# What the task asks
Write out the data exactly from its first line onward, ending with the line in which "ML-r2SCANh predicts that" appears.

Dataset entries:
*** Begin section ***

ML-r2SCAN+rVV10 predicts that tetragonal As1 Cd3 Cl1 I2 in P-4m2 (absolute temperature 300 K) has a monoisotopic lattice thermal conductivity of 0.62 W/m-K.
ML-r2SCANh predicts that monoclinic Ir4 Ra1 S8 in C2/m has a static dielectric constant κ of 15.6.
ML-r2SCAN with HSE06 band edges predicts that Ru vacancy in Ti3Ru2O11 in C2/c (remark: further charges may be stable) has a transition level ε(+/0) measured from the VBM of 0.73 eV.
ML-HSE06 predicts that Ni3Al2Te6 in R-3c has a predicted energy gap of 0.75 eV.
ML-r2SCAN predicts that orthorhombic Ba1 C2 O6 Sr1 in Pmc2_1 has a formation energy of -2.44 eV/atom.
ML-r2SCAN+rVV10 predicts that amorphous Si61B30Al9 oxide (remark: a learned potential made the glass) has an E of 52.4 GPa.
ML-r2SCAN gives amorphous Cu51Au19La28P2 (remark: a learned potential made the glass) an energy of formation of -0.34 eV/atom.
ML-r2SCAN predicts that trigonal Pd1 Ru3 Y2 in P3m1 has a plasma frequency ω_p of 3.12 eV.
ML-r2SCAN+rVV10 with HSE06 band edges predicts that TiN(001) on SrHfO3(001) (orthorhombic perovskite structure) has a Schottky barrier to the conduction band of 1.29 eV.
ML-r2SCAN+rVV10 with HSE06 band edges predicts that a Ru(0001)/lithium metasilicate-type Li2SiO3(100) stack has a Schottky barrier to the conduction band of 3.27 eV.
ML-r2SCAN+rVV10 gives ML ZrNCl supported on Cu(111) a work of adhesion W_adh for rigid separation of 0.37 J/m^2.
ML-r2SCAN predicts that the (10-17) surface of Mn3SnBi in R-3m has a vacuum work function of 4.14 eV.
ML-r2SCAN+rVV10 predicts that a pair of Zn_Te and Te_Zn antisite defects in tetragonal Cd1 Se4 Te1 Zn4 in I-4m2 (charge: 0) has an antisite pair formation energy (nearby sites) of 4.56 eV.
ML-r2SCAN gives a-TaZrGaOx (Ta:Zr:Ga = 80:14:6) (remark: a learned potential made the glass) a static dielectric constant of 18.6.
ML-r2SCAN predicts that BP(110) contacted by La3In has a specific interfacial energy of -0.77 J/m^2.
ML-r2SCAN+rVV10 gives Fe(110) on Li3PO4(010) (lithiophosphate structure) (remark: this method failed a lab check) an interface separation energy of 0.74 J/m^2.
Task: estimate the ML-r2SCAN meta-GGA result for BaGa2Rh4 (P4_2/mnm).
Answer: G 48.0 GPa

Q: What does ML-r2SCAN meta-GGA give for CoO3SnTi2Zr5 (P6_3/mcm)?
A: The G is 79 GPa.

*** End section ***

# Task result
ML-r2SCAN+rVV10 predicts that tetragonal As1 Cd3 Cl1 I2 in P-4m2 (absolute temperature 300 K) has a monoisotopic lattice thermal conductivity of 0.62 W/m-K.
ML-r2SCANh predicts that monoclinic Ir4 Ra1 S8 in C2/m has a static dielectric constant κ of 15.6.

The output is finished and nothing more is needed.